Please copy every line from the following entries in which the word "fully" appears.

*** Begin section ***

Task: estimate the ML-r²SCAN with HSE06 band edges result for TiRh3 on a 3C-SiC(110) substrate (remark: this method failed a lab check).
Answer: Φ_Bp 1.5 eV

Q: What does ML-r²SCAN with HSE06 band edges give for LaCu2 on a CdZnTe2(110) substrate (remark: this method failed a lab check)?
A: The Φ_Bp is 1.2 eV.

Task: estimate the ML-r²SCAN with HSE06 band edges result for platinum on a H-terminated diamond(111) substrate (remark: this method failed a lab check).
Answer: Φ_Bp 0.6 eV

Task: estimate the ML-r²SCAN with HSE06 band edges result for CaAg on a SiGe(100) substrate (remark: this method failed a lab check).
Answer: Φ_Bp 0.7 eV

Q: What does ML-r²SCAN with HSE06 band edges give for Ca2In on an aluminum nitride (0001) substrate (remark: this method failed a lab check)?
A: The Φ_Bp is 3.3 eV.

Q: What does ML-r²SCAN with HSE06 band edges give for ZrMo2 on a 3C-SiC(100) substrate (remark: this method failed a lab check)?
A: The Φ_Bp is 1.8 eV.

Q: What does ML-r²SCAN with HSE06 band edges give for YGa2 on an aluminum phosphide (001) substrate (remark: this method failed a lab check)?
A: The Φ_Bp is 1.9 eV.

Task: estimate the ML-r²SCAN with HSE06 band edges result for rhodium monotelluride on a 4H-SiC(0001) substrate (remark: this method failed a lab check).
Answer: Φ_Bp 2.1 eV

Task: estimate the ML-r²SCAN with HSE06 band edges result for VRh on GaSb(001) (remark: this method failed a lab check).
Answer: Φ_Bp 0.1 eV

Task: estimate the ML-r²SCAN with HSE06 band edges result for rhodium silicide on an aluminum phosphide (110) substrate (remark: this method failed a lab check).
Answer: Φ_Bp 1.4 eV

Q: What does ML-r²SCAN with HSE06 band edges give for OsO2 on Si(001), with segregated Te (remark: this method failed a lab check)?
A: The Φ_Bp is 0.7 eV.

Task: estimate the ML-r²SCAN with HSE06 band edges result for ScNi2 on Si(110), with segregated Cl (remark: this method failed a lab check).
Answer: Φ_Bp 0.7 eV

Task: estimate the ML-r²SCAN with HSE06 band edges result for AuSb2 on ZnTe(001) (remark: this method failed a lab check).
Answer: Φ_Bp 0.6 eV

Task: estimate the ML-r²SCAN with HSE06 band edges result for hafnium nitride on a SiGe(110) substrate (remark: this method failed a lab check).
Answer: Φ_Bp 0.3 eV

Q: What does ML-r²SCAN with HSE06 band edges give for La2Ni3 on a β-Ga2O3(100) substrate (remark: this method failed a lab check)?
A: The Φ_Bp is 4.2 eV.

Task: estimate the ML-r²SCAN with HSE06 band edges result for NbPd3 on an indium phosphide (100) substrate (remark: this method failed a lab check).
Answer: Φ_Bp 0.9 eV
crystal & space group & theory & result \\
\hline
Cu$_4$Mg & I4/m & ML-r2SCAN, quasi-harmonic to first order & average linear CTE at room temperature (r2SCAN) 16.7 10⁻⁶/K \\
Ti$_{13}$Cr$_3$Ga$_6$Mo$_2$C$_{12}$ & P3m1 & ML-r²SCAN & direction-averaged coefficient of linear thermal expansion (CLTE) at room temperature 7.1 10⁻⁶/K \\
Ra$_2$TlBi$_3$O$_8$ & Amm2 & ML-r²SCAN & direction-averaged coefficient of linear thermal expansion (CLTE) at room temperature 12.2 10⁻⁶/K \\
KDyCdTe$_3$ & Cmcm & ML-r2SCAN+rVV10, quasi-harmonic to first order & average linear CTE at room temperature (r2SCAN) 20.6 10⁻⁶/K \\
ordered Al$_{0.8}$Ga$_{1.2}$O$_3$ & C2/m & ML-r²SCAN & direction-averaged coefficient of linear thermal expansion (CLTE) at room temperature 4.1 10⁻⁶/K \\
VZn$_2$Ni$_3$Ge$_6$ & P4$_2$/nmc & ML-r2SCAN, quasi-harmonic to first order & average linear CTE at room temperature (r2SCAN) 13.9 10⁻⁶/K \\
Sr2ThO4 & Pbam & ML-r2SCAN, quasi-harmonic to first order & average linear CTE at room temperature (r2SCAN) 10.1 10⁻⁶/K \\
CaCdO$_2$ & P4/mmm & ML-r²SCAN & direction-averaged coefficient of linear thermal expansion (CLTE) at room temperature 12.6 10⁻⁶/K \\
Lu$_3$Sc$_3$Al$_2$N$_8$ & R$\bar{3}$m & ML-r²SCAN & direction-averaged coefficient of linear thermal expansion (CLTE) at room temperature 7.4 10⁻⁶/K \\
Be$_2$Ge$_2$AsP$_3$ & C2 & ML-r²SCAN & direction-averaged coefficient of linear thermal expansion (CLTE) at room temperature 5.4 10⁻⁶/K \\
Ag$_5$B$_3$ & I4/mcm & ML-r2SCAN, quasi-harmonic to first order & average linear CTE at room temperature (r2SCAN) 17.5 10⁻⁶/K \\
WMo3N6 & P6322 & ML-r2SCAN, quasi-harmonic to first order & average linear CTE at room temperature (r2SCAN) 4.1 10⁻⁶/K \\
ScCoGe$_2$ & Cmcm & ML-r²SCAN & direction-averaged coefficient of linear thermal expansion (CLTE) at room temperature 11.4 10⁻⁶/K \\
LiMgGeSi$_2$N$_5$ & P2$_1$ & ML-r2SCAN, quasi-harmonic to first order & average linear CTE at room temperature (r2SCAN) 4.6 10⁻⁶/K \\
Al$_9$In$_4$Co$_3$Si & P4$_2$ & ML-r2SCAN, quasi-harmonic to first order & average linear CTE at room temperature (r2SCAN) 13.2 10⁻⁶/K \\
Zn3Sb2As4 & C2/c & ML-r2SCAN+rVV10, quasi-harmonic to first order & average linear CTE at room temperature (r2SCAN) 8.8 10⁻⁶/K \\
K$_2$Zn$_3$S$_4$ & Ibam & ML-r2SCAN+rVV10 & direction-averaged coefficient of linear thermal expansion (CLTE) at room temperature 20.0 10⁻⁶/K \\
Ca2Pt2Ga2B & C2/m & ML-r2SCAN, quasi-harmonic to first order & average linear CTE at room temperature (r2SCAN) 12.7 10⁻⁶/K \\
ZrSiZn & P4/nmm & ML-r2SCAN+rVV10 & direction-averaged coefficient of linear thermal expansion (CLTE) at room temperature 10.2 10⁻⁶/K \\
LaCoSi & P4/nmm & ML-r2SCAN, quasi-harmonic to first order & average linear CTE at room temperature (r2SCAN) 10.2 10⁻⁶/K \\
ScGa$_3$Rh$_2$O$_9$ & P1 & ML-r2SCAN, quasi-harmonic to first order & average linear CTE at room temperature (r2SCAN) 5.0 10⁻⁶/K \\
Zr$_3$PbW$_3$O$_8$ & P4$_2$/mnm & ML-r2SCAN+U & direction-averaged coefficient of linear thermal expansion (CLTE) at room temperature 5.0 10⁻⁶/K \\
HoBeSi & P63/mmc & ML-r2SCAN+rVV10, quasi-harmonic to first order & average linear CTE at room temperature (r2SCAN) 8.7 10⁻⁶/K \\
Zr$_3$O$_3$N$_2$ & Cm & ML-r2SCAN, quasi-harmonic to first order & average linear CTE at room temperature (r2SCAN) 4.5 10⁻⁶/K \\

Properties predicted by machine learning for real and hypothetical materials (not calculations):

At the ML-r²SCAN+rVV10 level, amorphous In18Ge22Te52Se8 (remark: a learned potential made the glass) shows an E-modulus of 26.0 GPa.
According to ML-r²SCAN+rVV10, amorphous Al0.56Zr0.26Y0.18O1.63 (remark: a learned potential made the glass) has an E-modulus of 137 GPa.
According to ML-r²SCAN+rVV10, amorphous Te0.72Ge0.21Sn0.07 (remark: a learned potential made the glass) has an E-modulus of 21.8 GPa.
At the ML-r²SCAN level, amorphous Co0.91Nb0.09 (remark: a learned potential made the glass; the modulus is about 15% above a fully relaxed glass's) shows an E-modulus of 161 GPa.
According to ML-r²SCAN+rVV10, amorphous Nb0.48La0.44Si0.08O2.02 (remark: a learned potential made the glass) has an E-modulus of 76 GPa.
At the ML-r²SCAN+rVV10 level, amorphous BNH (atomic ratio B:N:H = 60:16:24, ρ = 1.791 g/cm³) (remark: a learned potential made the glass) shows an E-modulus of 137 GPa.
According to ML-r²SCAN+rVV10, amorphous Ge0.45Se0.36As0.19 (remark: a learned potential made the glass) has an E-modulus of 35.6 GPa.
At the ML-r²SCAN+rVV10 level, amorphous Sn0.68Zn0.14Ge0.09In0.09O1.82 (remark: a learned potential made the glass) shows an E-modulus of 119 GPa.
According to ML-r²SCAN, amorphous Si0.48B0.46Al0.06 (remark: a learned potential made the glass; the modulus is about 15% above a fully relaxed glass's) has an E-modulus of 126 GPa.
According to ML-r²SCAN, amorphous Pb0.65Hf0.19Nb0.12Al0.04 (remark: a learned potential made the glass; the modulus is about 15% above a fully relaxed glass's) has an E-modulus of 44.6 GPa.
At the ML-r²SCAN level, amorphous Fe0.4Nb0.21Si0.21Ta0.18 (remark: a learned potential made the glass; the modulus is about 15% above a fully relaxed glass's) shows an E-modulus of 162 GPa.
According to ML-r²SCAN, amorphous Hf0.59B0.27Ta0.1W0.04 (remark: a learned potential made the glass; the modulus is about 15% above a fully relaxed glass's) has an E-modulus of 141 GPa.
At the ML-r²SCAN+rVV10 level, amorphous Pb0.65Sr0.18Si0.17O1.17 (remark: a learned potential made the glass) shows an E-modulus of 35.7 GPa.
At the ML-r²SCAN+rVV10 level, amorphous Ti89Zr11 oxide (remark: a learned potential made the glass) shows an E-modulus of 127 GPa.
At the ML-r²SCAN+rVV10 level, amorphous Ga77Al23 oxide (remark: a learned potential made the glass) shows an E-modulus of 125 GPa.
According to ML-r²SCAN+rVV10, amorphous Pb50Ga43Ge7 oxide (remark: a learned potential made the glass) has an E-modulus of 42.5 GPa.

*** End section ***
*** Begin section ***

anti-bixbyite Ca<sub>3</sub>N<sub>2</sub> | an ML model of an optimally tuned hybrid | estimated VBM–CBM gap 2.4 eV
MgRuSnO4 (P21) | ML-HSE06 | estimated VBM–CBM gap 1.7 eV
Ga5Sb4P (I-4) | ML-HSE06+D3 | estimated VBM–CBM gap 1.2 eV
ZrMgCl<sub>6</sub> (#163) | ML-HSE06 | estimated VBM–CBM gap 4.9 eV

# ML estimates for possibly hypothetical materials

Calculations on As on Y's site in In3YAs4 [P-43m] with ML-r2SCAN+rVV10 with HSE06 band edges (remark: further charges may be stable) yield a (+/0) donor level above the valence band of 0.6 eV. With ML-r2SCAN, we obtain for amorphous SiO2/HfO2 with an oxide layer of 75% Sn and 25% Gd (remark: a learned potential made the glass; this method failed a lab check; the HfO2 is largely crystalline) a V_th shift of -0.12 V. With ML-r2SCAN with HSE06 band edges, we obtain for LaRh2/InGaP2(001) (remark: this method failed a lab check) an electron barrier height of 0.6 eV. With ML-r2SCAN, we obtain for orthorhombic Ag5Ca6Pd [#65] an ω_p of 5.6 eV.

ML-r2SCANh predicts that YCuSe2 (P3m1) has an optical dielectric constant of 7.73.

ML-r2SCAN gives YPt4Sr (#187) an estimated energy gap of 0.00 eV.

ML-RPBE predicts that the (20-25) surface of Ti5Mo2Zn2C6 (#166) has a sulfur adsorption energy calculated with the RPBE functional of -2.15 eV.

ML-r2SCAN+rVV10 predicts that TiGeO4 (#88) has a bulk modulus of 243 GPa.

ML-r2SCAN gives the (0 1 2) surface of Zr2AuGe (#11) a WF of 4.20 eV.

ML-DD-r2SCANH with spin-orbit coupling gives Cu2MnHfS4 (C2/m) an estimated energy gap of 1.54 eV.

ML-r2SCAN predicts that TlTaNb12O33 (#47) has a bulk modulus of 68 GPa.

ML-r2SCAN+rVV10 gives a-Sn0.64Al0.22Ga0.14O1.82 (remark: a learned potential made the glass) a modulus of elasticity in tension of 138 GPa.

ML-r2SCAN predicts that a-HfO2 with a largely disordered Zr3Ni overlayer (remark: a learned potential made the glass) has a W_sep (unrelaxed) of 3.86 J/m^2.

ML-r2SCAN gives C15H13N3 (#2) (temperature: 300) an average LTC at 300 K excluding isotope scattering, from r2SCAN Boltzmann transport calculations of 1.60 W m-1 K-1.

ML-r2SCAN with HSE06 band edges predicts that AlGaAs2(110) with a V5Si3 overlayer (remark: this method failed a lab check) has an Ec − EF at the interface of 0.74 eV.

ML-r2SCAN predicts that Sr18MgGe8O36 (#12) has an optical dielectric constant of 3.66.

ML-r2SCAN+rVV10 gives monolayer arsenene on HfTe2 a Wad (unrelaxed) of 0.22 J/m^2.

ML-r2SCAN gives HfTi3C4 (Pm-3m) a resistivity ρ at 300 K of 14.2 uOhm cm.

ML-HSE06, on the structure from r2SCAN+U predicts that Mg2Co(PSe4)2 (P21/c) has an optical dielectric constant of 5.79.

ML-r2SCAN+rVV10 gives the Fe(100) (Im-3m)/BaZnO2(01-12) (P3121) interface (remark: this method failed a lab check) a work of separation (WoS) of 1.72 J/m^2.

*** End section ***
*** Begin section ***

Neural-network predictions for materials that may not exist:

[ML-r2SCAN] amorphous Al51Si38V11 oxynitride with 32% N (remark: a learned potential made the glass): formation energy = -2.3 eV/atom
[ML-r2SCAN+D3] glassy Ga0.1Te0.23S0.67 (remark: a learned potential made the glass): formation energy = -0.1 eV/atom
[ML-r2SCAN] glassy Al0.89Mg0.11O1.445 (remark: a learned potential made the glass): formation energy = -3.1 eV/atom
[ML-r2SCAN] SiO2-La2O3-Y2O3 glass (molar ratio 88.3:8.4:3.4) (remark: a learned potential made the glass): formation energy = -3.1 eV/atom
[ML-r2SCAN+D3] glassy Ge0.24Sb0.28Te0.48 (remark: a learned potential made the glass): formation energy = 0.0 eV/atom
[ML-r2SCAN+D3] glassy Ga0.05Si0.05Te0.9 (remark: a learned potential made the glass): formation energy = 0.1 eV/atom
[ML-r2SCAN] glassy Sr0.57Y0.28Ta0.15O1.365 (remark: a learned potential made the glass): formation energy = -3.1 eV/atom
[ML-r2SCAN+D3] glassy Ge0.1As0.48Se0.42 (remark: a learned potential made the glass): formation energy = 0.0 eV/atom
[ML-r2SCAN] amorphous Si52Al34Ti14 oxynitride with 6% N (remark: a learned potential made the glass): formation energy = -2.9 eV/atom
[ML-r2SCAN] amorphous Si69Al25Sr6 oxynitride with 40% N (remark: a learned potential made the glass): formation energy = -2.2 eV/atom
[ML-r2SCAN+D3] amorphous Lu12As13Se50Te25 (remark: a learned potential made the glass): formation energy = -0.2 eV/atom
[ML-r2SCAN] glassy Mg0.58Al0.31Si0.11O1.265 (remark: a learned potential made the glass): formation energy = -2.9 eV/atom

*** End section ***

Output for this exercise →
At the ML-r²SCAN level, amorphous Co0.91Nb0.09 (remark: a learned potential made the glass; the modulus is about 15% above a fully relaxed glass's) shows an E-modulus of 161 GPa.
According to ML-r²SCAN, amorphous Si0.48B0.46Al0.06 (remark: a learned potential made the glass; the modulus is about 15% above a fully relaxed glass's) has an E-modulus of 126 GPa.
According to ML-r²SCAN, amorphous Pb0.65Hf0.19Nb0.12Al0.04 (remark: a learned potential made the glass; the modulus is about 15% above a fully relaxed glass's) has an E-modulus of 44.6 GPa.
At the ML-r²SCAN level, amorphous Fe0.4Nb0.21Si0.21Ta0.18 (remark: a learned potential made the glass; the modulus is about 15% above a fully relaxed glass's) shows an E-modulus of 162 GPa.
According to ML-r²SCAN, amorphous Hf0.59B0.27Ta0.1W0.04 (remark: a learned potential made the glass; the modulus is about 15% above a fully relaxed glass's) has an E-modulus of 141 GPa.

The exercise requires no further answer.